» **What you have to do**: What is needed is an exact copy of the entries below, from the line that contains "Al 2.03 2.008 17.741" through the final line, both included, and nothing else.

(Saved data entries)
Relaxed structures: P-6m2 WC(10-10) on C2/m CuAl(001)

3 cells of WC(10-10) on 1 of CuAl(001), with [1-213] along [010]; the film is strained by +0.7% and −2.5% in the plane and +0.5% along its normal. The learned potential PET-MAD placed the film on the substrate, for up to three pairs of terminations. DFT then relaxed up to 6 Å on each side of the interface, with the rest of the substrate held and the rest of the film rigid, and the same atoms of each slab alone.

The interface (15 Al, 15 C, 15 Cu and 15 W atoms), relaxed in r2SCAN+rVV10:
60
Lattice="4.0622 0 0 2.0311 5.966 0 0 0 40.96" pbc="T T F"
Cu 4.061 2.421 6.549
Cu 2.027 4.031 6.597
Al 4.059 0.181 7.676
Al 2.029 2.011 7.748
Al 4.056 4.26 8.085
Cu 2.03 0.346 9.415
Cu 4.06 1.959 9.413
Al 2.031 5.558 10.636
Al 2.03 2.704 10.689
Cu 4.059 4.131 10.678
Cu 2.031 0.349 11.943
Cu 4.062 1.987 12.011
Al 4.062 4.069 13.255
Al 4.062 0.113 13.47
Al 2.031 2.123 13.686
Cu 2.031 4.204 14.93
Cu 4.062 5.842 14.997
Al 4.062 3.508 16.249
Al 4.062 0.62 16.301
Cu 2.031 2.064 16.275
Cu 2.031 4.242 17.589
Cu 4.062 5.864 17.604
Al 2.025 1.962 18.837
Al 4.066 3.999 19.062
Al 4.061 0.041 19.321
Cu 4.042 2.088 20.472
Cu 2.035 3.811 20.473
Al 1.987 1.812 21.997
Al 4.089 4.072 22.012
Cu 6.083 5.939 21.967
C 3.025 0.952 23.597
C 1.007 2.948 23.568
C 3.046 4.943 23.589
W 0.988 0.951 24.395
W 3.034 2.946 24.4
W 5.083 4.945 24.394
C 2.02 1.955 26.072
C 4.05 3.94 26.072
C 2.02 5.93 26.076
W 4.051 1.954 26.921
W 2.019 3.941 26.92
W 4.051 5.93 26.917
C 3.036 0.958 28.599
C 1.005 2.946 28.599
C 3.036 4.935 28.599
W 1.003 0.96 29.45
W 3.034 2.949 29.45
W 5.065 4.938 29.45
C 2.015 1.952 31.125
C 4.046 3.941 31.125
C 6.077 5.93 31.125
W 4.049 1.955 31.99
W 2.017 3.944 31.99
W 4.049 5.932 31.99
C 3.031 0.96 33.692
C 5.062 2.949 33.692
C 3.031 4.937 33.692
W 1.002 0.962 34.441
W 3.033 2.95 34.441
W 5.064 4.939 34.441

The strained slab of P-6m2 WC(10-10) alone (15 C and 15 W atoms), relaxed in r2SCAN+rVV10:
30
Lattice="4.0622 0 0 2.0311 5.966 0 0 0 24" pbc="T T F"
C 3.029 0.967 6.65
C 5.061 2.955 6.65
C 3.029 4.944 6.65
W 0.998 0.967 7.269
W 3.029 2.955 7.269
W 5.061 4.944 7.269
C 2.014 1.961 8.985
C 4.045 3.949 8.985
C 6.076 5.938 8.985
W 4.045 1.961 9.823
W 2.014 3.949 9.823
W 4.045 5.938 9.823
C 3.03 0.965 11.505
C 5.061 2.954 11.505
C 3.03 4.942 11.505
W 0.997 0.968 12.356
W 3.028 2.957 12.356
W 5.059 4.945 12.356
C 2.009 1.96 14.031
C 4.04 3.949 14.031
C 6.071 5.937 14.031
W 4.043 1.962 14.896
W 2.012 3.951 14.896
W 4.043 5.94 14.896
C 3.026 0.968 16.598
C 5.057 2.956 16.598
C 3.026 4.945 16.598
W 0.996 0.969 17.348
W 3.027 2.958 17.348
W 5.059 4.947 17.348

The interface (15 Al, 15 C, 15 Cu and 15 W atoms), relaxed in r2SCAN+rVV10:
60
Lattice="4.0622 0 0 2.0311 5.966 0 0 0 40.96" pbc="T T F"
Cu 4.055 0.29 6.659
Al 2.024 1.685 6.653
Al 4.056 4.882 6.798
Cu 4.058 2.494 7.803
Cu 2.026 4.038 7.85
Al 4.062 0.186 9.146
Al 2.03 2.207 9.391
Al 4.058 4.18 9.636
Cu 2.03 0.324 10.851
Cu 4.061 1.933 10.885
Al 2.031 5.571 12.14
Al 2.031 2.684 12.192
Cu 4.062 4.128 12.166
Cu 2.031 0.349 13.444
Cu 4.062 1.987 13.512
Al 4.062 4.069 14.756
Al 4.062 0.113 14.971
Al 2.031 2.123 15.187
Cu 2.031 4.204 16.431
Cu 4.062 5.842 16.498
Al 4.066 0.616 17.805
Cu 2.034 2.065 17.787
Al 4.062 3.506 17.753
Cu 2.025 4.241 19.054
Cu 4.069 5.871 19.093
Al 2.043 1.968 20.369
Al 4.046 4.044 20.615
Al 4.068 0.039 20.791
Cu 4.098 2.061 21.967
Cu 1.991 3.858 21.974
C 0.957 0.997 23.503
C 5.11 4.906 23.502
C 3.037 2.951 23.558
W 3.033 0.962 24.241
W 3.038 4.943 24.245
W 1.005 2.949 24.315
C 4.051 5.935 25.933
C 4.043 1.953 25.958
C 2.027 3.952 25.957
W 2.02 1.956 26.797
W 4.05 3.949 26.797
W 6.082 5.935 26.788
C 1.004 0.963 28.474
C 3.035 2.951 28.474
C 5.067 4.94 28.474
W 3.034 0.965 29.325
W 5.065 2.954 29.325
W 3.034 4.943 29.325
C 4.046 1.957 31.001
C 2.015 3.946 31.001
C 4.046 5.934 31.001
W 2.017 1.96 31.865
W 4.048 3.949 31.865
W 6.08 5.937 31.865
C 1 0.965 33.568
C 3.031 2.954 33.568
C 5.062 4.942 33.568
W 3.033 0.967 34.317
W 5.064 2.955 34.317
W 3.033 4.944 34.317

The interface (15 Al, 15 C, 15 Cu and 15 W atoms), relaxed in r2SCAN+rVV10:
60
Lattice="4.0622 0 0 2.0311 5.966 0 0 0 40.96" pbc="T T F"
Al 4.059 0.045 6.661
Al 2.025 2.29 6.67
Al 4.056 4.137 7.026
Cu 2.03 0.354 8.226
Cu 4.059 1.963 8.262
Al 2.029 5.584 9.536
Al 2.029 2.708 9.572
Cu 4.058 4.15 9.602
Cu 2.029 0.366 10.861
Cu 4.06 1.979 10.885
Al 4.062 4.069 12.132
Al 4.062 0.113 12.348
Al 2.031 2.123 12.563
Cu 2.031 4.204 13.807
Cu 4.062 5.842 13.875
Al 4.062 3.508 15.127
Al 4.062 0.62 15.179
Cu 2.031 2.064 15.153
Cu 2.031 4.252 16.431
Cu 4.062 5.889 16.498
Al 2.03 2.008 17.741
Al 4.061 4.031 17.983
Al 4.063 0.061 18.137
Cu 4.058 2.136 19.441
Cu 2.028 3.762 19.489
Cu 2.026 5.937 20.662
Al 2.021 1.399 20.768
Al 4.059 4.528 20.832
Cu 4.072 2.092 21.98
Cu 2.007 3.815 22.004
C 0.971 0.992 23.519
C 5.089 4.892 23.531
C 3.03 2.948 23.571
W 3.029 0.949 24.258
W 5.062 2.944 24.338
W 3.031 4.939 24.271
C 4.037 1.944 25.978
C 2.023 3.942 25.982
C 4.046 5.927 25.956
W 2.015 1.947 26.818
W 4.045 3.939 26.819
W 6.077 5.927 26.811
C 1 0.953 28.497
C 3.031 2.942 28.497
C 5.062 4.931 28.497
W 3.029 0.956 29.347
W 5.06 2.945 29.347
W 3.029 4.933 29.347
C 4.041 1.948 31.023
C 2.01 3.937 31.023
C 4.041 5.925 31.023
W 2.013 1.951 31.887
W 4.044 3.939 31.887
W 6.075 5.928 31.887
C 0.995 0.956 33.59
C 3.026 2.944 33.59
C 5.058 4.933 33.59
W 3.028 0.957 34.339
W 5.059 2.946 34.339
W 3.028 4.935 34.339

» **Your solution**:
Al 2.03 2.008 17.741
Al 4.061 4.031 17.983
Al 4.063 0.061 18.137
Cu 4.058 2.136 19.441
Cu 2.028 3.762 19.489
Cu 2.026 5.937 20.662
Al 2.021 1.399 20.768
Al 4.059 4.528 20.832
Cu 4.072 2.092 21.98
Cu 2.007 3.815 22.004
C 0.971 0.992 23.519
C 5.089 4.892 23.531
C 3.03 2.948 23.571
W 3.029 0.949 24.258
W 5.062 2.944 24.338
W 3.031 4.939 24.271
C 4.037 1.944 25.978
C 2.023 3.942 25.982
C 4.046 5.927 25.956
W 2.015 1.947 26.818
W 4.045 3.939 26.819
W 6.077 5.927 26.811
C 1 0.953 28.497
C 3.031 2.942 28.497
C 5.062 4.931 28.497
W 3.029 0.956 29.347
W 5.06 2.945 29.347
W 3.029 4.933 29.347
C 4.041 1.948 31.023
C 2.01 3.937 31.023
C 4.041 5.925 31.023
W 2.013 1.951 31.887
W 4.044 3.939 31.887
W 6.075 5.928 31.887
C 0.995 0.956 33.59
C 3.026 2.944 33.59
C 5.058 4.933 33.59
W 3.028 0.957 34.339
W 5.059 2.946 34.339
W 3.028 4.935 34.339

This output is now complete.